### Assigned task
How many lines in the records below contain the string "distance"? Answer with the number alone.

Content starts

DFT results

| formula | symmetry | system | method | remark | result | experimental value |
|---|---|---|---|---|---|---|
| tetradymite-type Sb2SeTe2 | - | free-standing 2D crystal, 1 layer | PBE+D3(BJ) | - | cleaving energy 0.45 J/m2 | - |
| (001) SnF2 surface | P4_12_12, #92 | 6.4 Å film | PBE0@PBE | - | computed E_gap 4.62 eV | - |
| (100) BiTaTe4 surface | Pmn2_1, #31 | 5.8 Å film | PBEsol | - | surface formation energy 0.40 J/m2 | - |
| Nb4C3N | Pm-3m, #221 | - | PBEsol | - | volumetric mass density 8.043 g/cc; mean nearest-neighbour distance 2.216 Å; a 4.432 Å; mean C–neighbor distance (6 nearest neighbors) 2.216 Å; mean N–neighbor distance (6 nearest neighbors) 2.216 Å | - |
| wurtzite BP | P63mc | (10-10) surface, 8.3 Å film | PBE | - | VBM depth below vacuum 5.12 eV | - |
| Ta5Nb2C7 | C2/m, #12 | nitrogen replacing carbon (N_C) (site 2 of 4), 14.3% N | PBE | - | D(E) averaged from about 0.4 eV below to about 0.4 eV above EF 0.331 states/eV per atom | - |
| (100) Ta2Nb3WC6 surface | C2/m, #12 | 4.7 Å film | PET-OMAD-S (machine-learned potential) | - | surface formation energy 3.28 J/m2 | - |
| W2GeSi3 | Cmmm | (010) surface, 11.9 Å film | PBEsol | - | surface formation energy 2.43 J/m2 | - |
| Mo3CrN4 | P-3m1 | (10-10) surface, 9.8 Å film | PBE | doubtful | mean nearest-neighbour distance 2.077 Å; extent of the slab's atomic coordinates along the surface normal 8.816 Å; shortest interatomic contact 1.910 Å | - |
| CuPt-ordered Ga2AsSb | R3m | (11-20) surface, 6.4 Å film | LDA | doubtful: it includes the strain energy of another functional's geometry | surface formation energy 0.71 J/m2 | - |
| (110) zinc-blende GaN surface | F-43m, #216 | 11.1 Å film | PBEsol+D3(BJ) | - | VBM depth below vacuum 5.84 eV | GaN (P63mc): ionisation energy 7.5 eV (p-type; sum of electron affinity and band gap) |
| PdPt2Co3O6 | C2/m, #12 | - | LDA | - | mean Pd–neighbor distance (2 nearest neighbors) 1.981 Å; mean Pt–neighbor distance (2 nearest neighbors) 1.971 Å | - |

Content ends

### Answer to this task
3